INSTRUCTIONS FOR THE TASK: Copy, exactly and without additions, every line in the records below from the one holding "With GGA-PBEsol, we" through the one holding "With LDA, we", both ends included.

<<<<

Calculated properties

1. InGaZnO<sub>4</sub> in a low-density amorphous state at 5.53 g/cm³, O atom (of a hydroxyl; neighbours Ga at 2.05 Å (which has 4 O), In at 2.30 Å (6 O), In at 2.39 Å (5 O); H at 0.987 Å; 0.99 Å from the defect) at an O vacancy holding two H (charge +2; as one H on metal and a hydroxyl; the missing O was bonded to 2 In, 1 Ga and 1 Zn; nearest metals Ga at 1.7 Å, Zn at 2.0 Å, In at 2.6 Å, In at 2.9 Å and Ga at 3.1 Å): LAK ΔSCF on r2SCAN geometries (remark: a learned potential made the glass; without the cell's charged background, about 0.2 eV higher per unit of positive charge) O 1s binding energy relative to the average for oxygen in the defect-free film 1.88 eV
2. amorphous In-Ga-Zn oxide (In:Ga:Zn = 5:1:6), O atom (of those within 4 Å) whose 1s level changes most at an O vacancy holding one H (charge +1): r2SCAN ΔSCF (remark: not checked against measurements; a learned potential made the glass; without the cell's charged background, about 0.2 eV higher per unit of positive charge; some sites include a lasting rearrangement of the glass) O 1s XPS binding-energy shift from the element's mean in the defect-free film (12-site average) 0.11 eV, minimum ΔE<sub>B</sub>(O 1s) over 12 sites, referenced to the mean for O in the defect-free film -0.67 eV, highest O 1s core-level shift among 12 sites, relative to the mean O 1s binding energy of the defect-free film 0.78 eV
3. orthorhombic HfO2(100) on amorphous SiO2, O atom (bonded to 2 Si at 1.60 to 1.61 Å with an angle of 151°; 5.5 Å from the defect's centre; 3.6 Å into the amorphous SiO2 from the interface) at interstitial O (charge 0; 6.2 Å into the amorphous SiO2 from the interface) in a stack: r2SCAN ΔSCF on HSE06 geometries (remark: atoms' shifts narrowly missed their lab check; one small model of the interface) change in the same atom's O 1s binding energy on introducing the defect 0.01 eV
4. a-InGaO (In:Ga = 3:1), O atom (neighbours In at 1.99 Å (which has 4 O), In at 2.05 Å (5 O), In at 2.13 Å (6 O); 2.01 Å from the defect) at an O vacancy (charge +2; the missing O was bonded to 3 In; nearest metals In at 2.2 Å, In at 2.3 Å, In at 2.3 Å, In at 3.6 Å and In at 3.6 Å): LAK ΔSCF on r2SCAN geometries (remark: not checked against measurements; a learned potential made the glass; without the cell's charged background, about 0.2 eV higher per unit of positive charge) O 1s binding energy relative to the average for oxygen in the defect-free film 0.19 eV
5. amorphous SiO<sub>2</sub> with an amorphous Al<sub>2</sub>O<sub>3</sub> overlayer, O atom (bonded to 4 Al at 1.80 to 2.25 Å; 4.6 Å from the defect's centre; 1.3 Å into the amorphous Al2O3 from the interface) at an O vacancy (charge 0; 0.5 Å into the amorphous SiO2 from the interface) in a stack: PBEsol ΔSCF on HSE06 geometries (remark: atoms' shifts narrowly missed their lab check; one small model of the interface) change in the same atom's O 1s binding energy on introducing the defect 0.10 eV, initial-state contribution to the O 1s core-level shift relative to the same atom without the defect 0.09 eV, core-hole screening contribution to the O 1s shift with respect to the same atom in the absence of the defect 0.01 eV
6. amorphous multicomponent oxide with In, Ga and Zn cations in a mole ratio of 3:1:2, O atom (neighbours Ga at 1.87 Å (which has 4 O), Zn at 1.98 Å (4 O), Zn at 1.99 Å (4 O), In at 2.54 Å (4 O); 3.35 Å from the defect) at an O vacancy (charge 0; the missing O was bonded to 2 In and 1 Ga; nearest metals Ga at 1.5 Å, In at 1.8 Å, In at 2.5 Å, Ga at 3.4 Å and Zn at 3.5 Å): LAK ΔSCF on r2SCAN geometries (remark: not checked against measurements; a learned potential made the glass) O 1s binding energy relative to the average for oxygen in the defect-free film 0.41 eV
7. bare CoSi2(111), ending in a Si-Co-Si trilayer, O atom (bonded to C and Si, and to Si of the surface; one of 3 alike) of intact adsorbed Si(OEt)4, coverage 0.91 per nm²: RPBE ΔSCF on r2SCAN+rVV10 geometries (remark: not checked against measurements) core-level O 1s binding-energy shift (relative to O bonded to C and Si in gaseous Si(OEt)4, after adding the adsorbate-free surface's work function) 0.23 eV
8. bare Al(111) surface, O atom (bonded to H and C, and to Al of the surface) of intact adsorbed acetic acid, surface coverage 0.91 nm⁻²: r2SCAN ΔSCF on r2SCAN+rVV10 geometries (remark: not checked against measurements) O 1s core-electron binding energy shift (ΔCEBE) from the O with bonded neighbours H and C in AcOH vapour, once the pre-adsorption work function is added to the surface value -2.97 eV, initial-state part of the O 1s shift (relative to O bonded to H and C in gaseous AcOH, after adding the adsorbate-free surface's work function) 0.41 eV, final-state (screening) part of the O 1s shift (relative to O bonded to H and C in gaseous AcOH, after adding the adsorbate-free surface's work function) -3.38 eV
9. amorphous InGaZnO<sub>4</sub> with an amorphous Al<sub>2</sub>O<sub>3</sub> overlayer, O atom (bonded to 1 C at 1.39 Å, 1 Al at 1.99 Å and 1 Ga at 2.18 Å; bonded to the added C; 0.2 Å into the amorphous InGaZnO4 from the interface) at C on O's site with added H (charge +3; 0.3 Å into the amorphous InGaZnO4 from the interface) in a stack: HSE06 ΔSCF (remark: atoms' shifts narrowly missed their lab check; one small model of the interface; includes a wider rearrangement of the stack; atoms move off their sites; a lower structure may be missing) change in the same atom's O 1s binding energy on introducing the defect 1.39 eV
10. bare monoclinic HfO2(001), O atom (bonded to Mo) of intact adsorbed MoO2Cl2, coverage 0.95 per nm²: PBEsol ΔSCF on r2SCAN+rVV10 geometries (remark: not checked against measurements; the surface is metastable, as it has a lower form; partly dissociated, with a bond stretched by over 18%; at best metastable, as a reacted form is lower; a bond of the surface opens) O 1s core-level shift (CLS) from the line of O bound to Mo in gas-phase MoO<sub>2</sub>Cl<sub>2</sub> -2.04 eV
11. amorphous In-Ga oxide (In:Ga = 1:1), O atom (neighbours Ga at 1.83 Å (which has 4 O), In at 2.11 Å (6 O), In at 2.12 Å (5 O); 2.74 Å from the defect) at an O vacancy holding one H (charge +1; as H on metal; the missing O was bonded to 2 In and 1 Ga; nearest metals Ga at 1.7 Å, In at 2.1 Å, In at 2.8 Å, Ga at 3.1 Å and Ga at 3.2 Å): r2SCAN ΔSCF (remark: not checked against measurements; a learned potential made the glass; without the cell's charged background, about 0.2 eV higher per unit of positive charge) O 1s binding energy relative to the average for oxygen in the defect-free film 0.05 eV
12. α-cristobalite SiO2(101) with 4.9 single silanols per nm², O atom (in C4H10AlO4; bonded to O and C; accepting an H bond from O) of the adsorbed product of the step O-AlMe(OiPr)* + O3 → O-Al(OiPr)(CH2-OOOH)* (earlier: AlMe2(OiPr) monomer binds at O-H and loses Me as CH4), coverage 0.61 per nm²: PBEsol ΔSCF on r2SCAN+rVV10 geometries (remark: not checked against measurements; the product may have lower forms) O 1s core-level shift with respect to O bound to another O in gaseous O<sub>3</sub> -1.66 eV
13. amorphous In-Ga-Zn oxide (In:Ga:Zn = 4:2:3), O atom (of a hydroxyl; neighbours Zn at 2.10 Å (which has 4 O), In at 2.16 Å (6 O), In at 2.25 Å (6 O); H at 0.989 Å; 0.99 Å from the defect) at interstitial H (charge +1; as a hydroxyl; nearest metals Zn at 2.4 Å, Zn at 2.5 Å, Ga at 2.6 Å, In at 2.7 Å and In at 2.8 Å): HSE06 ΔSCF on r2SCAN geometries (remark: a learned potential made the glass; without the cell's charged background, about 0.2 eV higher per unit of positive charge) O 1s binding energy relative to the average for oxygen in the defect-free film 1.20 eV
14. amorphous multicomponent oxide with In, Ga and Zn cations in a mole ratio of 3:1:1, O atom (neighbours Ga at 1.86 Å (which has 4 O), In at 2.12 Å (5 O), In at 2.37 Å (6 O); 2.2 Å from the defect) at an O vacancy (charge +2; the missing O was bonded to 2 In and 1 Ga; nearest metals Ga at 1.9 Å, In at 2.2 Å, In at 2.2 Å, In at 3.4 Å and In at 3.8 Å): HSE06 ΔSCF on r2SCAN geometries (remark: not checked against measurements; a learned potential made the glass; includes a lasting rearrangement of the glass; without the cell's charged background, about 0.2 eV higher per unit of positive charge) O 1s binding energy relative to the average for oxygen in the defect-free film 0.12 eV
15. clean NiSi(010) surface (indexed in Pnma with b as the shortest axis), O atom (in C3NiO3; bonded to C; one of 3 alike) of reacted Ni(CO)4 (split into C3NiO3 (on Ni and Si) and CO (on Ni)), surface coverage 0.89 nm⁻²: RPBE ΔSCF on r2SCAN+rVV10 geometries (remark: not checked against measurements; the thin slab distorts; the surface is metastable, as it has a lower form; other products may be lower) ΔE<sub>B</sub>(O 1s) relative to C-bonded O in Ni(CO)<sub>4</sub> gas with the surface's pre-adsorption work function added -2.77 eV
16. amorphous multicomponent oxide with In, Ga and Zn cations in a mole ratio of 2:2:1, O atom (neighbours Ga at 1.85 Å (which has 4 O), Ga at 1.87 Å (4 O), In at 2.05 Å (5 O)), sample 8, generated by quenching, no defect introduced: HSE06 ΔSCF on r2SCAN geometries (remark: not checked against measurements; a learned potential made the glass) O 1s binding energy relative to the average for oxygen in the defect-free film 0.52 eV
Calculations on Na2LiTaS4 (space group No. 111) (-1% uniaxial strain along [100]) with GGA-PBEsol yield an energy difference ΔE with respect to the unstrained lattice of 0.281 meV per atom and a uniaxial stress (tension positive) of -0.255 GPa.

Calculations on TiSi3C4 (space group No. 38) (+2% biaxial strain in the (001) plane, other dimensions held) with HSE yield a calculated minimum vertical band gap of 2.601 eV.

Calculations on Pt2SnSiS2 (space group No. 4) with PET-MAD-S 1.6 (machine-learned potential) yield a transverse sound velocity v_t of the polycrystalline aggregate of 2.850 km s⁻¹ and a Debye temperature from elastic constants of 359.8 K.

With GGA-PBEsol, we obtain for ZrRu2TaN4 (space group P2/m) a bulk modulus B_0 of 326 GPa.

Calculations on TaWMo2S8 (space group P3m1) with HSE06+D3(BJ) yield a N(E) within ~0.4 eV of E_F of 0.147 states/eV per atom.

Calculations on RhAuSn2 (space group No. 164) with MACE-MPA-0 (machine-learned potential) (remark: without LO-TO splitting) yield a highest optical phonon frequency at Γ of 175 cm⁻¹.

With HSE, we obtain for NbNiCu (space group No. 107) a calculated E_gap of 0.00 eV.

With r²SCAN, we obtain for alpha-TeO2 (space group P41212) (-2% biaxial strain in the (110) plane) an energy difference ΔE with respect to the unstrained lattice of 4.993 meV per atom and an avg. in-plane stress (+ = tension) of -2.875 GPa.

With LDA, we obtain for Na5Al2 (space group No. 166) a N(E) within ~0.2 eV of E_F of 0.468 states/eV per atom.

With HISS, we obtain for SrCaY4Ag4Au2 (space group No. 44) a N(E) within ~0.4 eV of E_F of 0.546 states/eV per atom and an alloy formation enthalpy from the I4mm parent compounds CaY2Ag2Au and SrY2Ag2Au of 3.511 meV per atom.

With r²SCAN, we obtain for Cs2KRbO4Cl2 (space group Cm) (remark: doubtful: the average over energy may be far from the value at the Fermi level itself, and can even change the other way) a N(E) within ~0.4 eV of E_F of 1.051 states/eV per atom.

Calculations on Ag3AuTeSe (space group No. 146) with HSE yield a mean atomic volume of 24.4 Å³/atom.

>>>>

SOLUTION TO THE PROBLEM:
With GGA-PBEsol, we obtain for ZrRu2TaN4 (space group P2/m) a bulk modulus B_0 of 326 GPa.

Calculations on TaWMo2S8 (space group P3m1) with HSE06+D3(BJ) yield a N(E) within ~0.4 eV of E_F of 0.147 states/eV per atom.

Calculations on RhAuSn2 (space group No. 164) with MACE-MPA-0 (machine-learned potential) (remark: without LO-TO splitting) yield a highest optical phonon frequency at Γ of 175 cm⁻¹.

With HSE, we obtain for NbNiCu (space group No. 107) a calculated E_gap of 0.00 eV.

With r²SCAN, we obtain for alpha-TeO2 (space group P41212) (-2% biaxial strain in the (110) plane) an energy difference ΔE with respect to the unstrained lattice of 4.993 meV per atom and an avg. in-plane stress (+ = tension) of -2.875 GPa.

With LDA, we obtain for Na5Al2 (space group No. 166) a N(E) within ~0.2 eV of E_F of 0.468 states/eV per atom.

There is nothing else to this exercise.